- [WHAT YOU NEED TO DO]:
What you return must be the lines of the data that hold the word "strained".
━━━━━━━━━━━━━━━━
Relaxed structures: R-3m Pt2Te3(0001) on Fm-3m Ir(111)

4 cells of Pt2Te3(0001) on 9 of Ir(111), with [2-1-10] along [10-1]; the film is strained by +1.3% and +1.3% in the plane and −1.6% along its normal. The learned potential PET-MAD placed the film on the substrate, for up to three pairs of terminations. DFT then relaxed up to 6 Å on each side of the interface, with the rest of the substrate held and the rest of the film rigid, and the same atoms of each slab alone.

The interface (54 Ir, 16 Pt and 24 Te atoms), relaxed in r2SCAN+rVV10:
94
Lattice="8.1302 0 0 -4.0651 7.0409 0 0 0 40.96" pbc="T T F"
Ir 1.359 0.781 6.522
Ir 4.069 0.781 6.522
Ir 6.779 0.781 6.522
Ir 0.004 3.128 6.522
Ir 2.714 3.128 6.522
Ir 5.424 3.128 6.522
Ir -1.351 5.475 6.522
Ir 1.359 5.475 6.522
Ir 4.069 5.475 6.522
Ir 0.003 1.563 8.686
Ir 2.713 1.563 8.686
Ir 5.423 1.563 8.686
Ir -1.352 3.91 8.686
Ir 1.358 3.91 8.686
Ir 4.068 3.91 8.686
Ir -2.707 6.257 8.686
Ir 0.003 6.257 8.686
Ir 2.713 6.257 8.686
Ir 0 0 10.888
Ir 2.71 0 10.888
Ir 5.42 0 10.888
Ir -1.355 2.347 10.888
Ir 1.355 2.347 10.888
Ir 4.065 2.347 10.888
Ir -2.71 4.694 10.888
Ir 0 4.694 10.888
Ir 2.71 4.694 10.888
Ir 1.364 0.778 13.114
Ir 4.068 0.781 13.102
Ir 6.788 0.779 13.107
Ir 0.01 3.124 13.117
Ir 2.719 3.124 13.114
Ir 5.432 3.122 13.116
Ir -1.342 5.47 13.116
Ir 1.364 5.467 13.107
Ir 4.076 5.47 13.113
Ir 0.002 1.564 15.315
Ir 2.705 1.568 15.314
Ir 5.417 1.56 15.309
Ir -1.355 3.912 15.336
Ir 1.357 3.91 15.315
Ir 4.068 3.915 15.332
Ir -2.712 6.255 15.332
Ir 0.002 6.264 15.309
Ir 2.709 6.259 15.305
Ir 2.704 0 17.508
Ir 5.408 0.007 17.465
Ir 8.119 0.005 17.516
Ir 1.347 2.352 17.505
Ir 4.062 2.352 17.508
Ir 6.761 2.351 17.52
Ir -0.01 4.704 17.52
Ir 2.7 4.701 17.516
Ir 5.411 4.7 17.554
Te -0.671 1.179 19.842
Te 3.361 1.189 19.837
Te 1.354 4.686 19.841
Te 5.41 4.699 20.124
Pt 5.411 0.005 21.185
Pt 1.341 0.025 21.361
Pt -0.668 3.516 21.355
Pt 3.358 3.52 21.362
Te 5.403 2.278 22.628
Te -0.626 5.917 22.63
Te 1.34 2.355 22.683
Te 3.304 5.916 22.655
Te -0.591 1.125 25.314
Te 3.474 1.125 25.314
Te -2.624 4.645 25.314
Te 1.441 4.645 25.314
Pt -0.591 3.471 26.488
Pt 3.474 3.471 26.488
Pt -2.623 6.992 26.488
Pt 1.442 6.992 26.488
Pt 1.442 2.298 27.937
Pt 5.507 2.298 27.937
Pt -0.591 5.819 27.937
Pt 3.474 5.819 27.937
Te -0.591 1.125 29.111
Te 3.474 1.125 29.111
Te -2.624 4.645 29.111
Te 1.441 4.645 29.111
Te -0.595 3.46 31.783
Te 3.47 3.46 31.783
Te -2.627 6.98 31.783
Te 1.438 6.98 31.783
Pt 1.44 2.287 33.132
Pt 5.505 2.287 33.132
Pt -0.593 5.807 33.132
Pt 3.472 5.807 33.132
Te -0.594 1.113 34.498
Te 3.472 1.113 34.498
Te -2.626 4.633 34.498
Te 1.439 4.633 34.498

The strained slab of R-3m Pt2Te3(0001) alone (16 Pt and 24 Te atoms), relaxed in r2SCAN+rVV10:
40
Lattice="8.1302 0 0 -4.0651 7.0409 0 0 0 28" pbc="T T F"
Te 3.345 1.205 6.75
Te 7.41 1.205 6.75
Te 1.312 4.726 6.75
Te 5.377 4.726 6.75
Pt 1.314 0.03 8.101
Pt 5.38 0.03 8.101
Pt -0.718 3.55 8.101
Pt 3.347 3.55 8.101
Te 1.31 2.379 9.445
Te 5.375 2.379 9.445
Te -0.723 5.9 9.445
Te 3.343 5.9 9.445
Te -0.668 1.176 12.101
Te 3.397 1.176 12.101
Te -2.701 4.696 12.101
Te 1.364 4.696 12.101
Pt 1.364 0.002 13.275
Pt 5.429 0.002 13.275
Pt -0.668 3.522 13.275
Pt 3.397 3.522 13.275
Pt 1.364 2.349 14.724
Pt 5.429 2.349 14.724
Pt -0.668 5.87 14.724
Pt 3.397 5.87 14.724
Te -0.668 1.176 15.899
Te 3.397 1.176 15.899
Te -2.701 4.696 15.899
Te 1.364 4.696 15.899
Te -0.672 3.511 18.57
Te 3.393 3.511 18.57
Te -2.704 7.031 18.57
Te 1.361 7.031 18.57
Pt 1.363 2.337 19.92
Pt 5.428 2.337 19.92
Pt -0.67 5.858 19.92
Pt 3.395 5.858 19.92
Te -0.671 1.164 21.286
Te 3.394 1.164 21.286
Te -2.703 4.684 21.286
Te 1.362 4.684 21.286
━━━━━━━━━━━━━━━━
- [RESPONSE TO THIS EXERCISE]:
4 cells of Pt2Te3(0001) on 9 of Ir(111), with [2-1-10] along [10-1]; the film is strained by +1.3% and +1.3% in the plane and −1.6% along its normal. The learned potential PET-MAD placed the film on the substrate, for up to three pairs of terminations. DFT then relaxed up to 6 Å on each side of the interface, with the rest of the substrate held and the rest of the film rigid, and the same atoms of each slab alone.
The strained slab of R-3m Pt2Te3(0001) alone (16 Pt and 24 Te atoms), relaxed in r2SCAN+rVV10:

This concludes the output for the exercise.